Task
After reading the data, copy it out in full and exactly.

Supplied data
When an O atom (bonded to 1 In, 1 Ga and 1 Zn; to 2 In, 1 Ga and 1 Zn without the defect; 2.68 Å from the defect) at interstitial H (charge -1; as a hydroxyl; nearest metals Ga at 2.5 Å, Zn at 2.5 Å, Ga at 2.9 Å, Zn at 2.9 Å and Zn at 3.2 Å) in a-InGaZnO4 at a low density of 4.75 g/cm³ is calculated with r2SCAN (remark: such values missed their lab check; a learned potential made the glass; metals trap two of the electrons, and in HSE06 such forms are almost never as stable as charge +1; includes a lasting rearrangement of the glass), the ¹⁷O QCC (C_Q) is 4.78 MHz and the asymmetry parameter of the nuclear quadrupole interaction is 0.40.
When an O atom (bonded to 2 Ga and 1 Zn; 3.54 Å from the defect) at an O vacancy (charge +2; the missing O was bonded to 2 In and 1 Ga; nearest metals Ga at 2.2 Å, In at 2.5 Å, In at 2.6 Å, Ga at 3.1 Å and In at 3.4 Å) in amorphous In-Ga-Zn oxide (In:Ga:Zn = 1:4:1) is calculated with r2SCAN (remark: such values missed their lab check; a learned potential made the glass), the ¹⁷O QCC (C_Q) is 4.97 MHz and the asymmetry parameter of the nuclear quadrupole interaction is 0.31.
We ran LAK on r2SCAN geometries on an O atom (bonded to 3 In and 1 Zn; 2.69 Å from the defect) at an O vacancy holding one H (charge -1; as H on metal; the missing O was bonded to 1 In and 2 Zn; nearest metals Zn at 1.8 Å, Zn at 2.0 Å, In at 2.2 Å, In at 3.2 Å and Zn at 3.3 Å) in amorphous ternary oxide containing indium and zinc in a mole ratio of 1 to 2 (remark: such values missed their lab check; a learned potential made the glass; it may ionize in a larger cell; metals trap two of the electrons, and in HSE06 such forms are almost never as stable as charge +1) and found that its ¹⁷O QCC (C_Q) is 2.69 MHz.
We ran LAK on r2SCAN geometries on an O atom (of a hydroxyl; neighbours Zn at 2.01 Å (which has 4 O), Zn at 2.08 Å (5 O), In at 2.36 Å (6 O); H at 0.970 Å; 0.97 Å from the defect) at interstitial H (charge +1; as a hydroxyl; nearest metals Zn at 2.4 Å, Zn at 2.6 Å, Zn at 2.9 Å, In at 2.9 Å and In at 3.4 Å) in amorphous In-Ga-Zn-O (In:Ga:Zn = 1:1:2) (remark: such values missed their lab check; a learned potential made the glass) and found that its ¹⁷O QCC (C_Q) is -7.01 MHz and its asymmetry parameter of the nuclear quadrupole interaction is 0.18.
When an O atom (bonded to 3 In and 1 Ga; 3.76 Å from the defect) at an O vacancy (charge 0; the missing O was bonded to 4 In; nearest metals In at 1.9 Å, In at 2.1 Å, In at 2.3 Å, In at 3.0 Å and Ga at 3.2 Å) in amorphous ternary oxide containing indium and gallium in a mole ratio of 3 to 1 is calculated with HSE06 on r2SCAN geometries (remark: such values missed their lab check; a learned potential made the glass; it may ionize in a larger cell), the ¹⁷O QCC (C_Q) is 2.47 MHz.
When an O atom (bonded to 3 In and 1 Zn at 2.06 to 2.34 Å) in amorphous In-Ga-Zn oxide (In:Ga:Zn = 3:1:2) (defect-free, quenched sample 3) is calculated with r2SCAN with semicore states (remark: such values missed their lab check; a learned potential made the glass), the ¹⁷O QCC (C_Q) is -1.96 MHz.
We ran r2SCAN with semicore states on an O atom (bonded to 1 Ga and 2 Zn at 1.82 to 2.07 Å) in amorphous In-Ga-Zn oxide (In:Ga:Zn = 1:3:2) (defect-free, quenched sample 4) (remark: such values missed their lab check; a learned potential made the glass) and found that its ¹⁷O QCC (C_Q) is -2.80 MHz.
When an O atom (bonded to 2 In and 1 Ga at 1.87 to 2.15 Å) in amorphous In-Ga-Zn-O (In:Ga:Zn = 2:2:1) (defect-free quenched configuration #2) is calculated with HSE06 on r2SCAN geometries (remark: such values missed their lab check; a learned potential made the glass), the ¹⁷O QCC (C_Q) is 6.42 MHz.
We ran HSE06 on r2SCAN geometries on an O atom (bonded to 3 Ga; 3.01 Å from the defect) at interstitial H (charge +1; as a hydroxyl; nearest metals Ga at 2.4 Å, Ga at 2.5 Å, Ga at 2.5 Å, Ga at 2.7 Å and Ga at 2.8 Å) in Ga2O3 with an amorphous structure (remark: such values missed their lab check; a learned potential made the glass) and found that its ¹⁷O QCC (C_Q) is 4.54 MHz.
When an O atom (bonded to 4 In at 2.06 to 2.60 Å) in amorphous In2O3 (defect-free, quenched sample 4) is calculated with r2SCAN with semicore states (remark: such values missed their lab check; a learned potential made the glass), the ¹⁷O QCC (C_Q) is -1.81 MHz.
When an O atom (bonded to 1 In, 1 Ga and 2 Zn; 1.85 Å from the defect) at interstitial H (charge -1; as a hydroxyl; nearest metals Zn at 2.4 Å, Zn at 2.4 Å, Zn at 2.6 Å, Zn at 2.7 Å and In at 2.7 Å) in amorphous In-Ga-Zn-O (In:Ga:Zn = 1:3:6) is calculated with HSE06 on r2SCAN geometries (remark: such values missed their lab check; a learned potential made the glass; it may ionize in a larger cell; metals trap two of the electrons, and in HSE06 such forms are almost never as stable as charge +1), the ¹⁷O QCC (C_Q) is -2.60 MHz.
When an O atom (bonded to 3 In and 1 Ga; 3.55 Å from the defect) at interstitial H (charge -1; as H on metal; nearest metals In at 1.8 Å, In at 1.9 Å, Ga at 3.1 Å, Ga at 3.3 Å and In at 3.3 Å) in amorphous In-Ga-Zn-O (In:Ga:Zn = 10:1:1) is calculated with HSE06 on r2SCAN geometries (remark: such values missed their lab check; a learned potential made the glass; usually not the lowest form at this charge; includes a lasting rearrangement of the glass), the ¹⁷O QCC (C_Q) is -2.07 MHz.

Solution to this problem
When an O atom (bonded to 1 In, 1 Ga and 1 Zn; to 2 In, 1 Ga and 1 Zn without the defect; 2.68 Å from the defect) at interstitial H (charge -1; as a hydroxyl; nearest metals Ga at 2.5 Å, Zn at 2.5 Å, Ga at 2.9 Å, Zn at 2.9 Å and Zn at 3.2 Å) in a-InGaZnO4 at a low density of 4.75 g/cm³ is calculated with r2SCAN (remark: such values missed their lab check; a learned potential made the glass; metals trap two of the electrons, and in HSE06 such forms are almost never as stable as charge +1; includes a lasting rearrangement of the glass), the ¹⁷O QCC (C_Q) is 4.78 MHz and the asymmetry parameter of the nuclear quadrupole interaction is 0.40.
When an O atom (bonded to 2 Ga and 1 Zn; 3.54 Å from the defect) at an O vacancy (charge +2; the missing O was bonded to 2 In and 1 Ga; nearest metals Ga at 2.2 Å, In at 2.5 Å, In at 2.6 Å, Ga at 3.1 Å and In at 3.4 Å) in amorphous In-Ga-Zn oxide (In:Ga:Zn = 1:4:1) is calculated with r2SCAN (remark: such values missed their lab check; a learned potential made the glass), the ¹⁷O QCC (C_Q) is 4.97 MHz and the asymmetry parameter of the nuclear quadrupole interaction is 0.31.
We ran LAK on r2SCAN geometries on an O atom (bonded to 3 In and 1 Zn; 2.69 Å from the defect) at an O vacancy holding one H (charge -1; as H on metal; the missing O was bonded to 1 In and 2 Zn; nearest metals Zn at 1.8 Å, Zn at 2.0 Å, In at 2.2 Å, In at 3.2 Å and Zn at 3.3 Å) in amorphous ternary oxide containing indium and zinc in a mole ratio of 1 to 2 (remark: such values missed their lab check; a learned potential made the glass; it may ionize in a larger cell; metals trap two of the electrons, and in HSE06 such forms are almost never as stable as charge +1) and found that its ¹⁷O QCC (C_Q) is 2.69 MHz.
We ran LAK on r2SCAN geometries on an O atom (of a hydroxyl; neighbours Zn at 2.01 Å (which has 4 O), Zn at 2.08 Å (5 O), In at 2.36 Å (6 O); H at 0.970 Å; 0.97 Å from the defect) at interstitial H (charge +1; as a hydroxyl; nearest metals Zn at 2.4 Å, Zn at 2.6 Å, Zn at 2.9 Å, In at 2.9 Å and In at 3.4 Å) in amorphous In-Ga-Zn-O (In:Ga:Zn = 1:1:2) (remark: such values missed their lab check; a learned potential made the glass) and found that its ¹⁷O QCC (C_Q) is -7.01 MHz and its asymmetry parameter of the nuclear quadrupole interaction is 0.18.
When an O atom (bonded to 3 In and 1 Ga; 3.76 Å from the defect) at an O vacancy (charge 0; the missing O was bonded to 4 In; nearest metals In at 1.9 Å, In at 2.1 Å, In at 2.3 Å, In at 3.0 Å and Ga at 3.2 Å) in amorphous ternary oxide containing indium and gallium in a mole ratio of 3 to 1 is calculated with HSE06 on r2SCAN geometries (remark: such values missed their lab check; a learned potential made the glass; it may ionize in a larger cell), the ¹⁷O QCC (C_Q) is 2.47 MHz.
When an O atom (bonded to 3 In and 1 Zn at 2.06 to 2.34 Å) in amorphous In-Ga-Zn oxide (In:Ga:Zn = 3:1:2) (defect-free, quenched sample 3) is calculated with r2SCAN with semicore states (remark: such values missed their lab check; a learned potential made the glass), the ¹⁷O QCC (C_Q) is -1.96 MHz.
We ran r2SCAN with semicore states on an O atom (bonded to 1 Ga and 2 Zn at 1.82 to 2.07 Å) in amorphous In-Ga-Zn oxide (In:Ga:Zn = 1:3:2) (defect-free, quenched sample 4) (remark: such values missed their lab check; a learned potential made the glass) and found that its ¹⁷O QCC (C_Q) is -2.80 MHz.
When an O atom (bonded to 2 In and 1 Ga at 1.87 to 2.15 Å) in amorphous In-Ga-Zn-O (In:Ga:Zn = 2:2:1) (defect-free quenched configuration #2) is calculated with HSE06 on r2SCAN geometries (remark: such values missed their lab check; a learned potential made the glass), the ¹⁷O QCC (C_Q) is 6.42 MHz.
We ran HSE06 on r2SCAN geometries on an O atom (bonded to 3 Ga; 3.01 Å from the defect) at interstitial H (charge +1; as a hydroxyl; nearest metals Ga at 2.4 Å, Ga at 2.5 Å, Ga at 2.5 Å, Ga at 2.7 Å and Ga at 2.8 Å) in Ga2O3 with an amorphous structure (remark: such values missed their lab check; a learned potential made the glass) and found that its ¹⁷O QCC (C_Q) is 4.54 MHz.
When an O atom (bonded to 4 In at 2.06 to 2.60 Å) in amorphous In2O3 (defect-free, quenched sample 4) is calculated with r2SCAN with semicore states (remark: such values missed their lab check; a learned potential made the glass), the ¹⁷O QCC (C_Q) is -1.81 MHz.
When an O atom (bonded to 1 In, 1 Ga and 2 Zn; 1.85 Å from the defect) at interstitial H (charge -1; as a hydroxyl; nearest metals Zn at 2.4 Å, Zn at 2.4 Å, Zn at 2.6 Å, Zn at 2.7 Å and In at 2.7 Å) in amorphous In-Ga-Zn-O (In:Ga:Zn = 1:3:6) is calculated with HSE06 on r2SCAN geometries (remark: such values missed their lab check; a learned potential made the glass; it may ionize in a larger cell; metals trap two of the electrons, and in HSE06 such forms are almost never as stable as charge +1), the ¹⁷O QCC (C_Q) is -2.60 MHz.
When an O atom (bonded to 3 In and 1 Ga; 3.55 Å from the defect) at interstitial H (charge -1; as H on metal; nearest metals In at 1.8 Å, In at 1.9 Å, Ga at 3.1 Å, Ga at 3.3 Å and In at 3.3 Å) in amorphous In-Ga-Zn-O (In:Ga:Zn = 10:1:1) is calculated with HSE06 on r2SCAN geometries (remark: such values missed their lab check; a learned potential made the glass; usually not the lowest form at this charge; includes a lasting rearrangement of the glass), the ¹⁷O QCC (C_Q) is -2.07 MHz.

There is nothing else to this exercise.